Work to complete: Write out the full listing again, exactly as it stands.

Records supplied:
Surrogate-model predictions

4H-SiC (P63mc), Cl_Si-Ga_Si complex by surrogate HSE06 (remark: shallow levels aren't counted) -> transition level below conduction band (+1/0) 1.45 eV
hexagonal La2O3 (P-3m1), rhenium atom occupying a lanthanum site beside hafnium on the lanthanum site by ML-HSE06 -> pair binding energy (Hf_La(0) + Re_La(-2) → Hf_La–Re_La(-2)) 0.76 eV
wurtzite GaN, complex of Nb occupying one Ga site and the Cd-on-Ga substitution at nearest-neighbour separation by surrogate HSE06 -> binding energy in the neutral charge state 2.92 eV
polar orthorhombic HfO2, complex of As substituting for O and a Cr interstitial by estimated HSE06 (remark: shallow levels aren't counted) -> transition level above valence band (0/-1) 4.02 eV
β-Ga2O3, Nb at a Ga site paired with Si replacing a Ga atom by ML-HSE06 (remark: shallow levels aren't counted) -> position of the +2/+1 level above the VBM 3.29 eV
monoclinic ZrO2 (P21/c), substitutional K on the Zr site as a nearest neighbour of the Fe_i defect by estimated HSE06 -> association energy for K_Zr(-3) + Fe_i(+1) → K_Zr–Fe_i(-2) 1.07 eV
bixbyite Y2O3, iodine on the oxygen site paired with a H_i interstitial by surrogate HSE06 -> Fermi-level-dependent binding energy at the conduction band's bottom 0.04 eV
orthorhombic Si2N2O, nearest-neighbour configuration of the V_Si defect and the N-on-O substitution by surrogate HSE06 -> binding energy (positive if they attract) (Fermi level at the conduction band's bottom) -2.09 eV
diamond cubic silicon, defect pair of tin on a lattice site and an interstitial vanadium atom by ML-estimated HSE06 -> pair binding energy (positive = bound) for neutral pair from neutral constituents 0.12 eV
wurtzite AlN, B_int in the +1 charge state by surrogate r2SCAN -> migration enthalpy 1.24 eV
theta-Al2O3, one I atom in place of a host O atom next to the Al vacancy by ML-predicted HSE06 (remark: shallow levels aren't counted) -> energy of the 0/-1 transition below the conduction band bottom 3.91 eV
wurtzite ZnO, Al on Zn's site next to Mn on Zn's site by ML-estimated HSE06 (remark: shallow levels aren't counted) -> ε(+2/+1) − E_V 0.44 eV
ZnTe, interstitial Se atoms, q = -2, zinc-blende by surrogate r2SCAN -> energy barrier for diffusion (excluding formation) 1.12 eV
rhombohedral YOF, interstitial Sn with charge 0 by ML-r2SCAN -> diffusion barrier 1.36 eV
alpha-BeO, nearest-neighbor pair of an extra, interstitial Ni atom and Ge replacing a Be atom by ML-HSE06 (remark: shallow levels aren't counted) -> thermodynamic +4/+3 level above the valence band 1.61 eV
Nb (Im-3m), F interstitial, bcc by estimated r2SCAN -> activation energy for migration 0.72 eV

Answer space:
Surrogate-model predictions

4H-SiC (P63mc), Cl_Si-Ga_Si complex by surrogate HSE06 (remark: shallow levels aren't counted) -> transition level below conduction band (+1/0) 1.45 eV
hexagonal La2O3 (P-3m1), rhenium atom occupying a lanthanum site beside hafnium on the lanthanum site by ML-HSE06 -> pair binding energy (Hf_La(0) + Re_La(-2) → Hf_La–Re_La(-2)) 0.76 eV
wurtzite GaN, complex of Nb occupying one Ga site and the Cd-on-Ga substitution at nearest-neighbour separation by surrogate HSE06 -> binding energy in the neutral charge state 2.92 eV
polar orthorhombic HfO2, complex of As substituting for O and a Cr interstitial by estimated HSE06 (remark: shallow levels aren't counted) -> transition level above valence band (0/-1) 4.02 eV
β-Ga2O3, Nb at a Ga site paired with Si replacing a Ga atom by ML-HSE06 (remark: shallow levels aren't counted) -> position of the +2/+1 level above the VBM 3.29 eV
monoclinic ZrO2 (P21/c), substitutional K on the Zr site as a nearest neighbour of the Fe_i defect by estimated HSE06 -> association energy for K_Zr(-3) + Fe_i(+1) → K_Zr–Fe_i(-2) 1.07 eV
bixbyite Y2O3, iodine on the oxygen site paired with a H_i interstitial by surrogate HSE06 -> Fermi-level-dependent binding energy at the conduction band's bottom 0.04 eV
orthorhombic Si2N2O, nearest-neighbour configuration of the V_Si defect and the N-on-O substitution by surrogate HSE06 -> binding energy (positive if they attract) (Fermi level at the conduction band's bottom) -2.09 eV
diamond cubic silicon, defect pair of tin on a lattice site and an interstitial vanadium atom by ML-estimated HSE06 -> pair binding energy (positive = bound) for neutral pair from neutral constituents 0.12 eV
wurtzite AlN, B_int in the +1 charge state by surrogate r2SCAN -> migration enthalpy 1.24 eV
theta-Al2O3, one I atom in place of a host O atom next to the Al vacancy by ML-predicted HSE06 (remark: shallow levels aren't counted) -> energy of the 0/-1 transition below the conduction band bottom 3.91 eV
wurtzite ZnO, Al on Zn's site next to Mn on Zn's site by ML-estimated HSE06 (remark: shallow levels aren't counted) -> ε(+2/+1) − E_V 0.44 eV
ZnTe, interstitial Se atoms, q = -2, zinc-blende by surrogate r2SCAN -> energy barrier for diffusion (excluding formation) 1.12 eV
rhombohedral YOF, interstitial Sn with charge 0 by ML-r2SCAN -> diffusion barrier 1.36 eV
alpha-BeO, nearest-neighbor pair of an extra, interstitial Ni atom and Ge replacing a Be atom by ML-HSE06 (remark: shallow levels aren't counted) -> thermodynamic +4/+3 level above the valence band 1.61 eV
Nb (Im-3m), F interstitial, bcc by estimated r2SCAN -> activation energy for migration 0.72 eV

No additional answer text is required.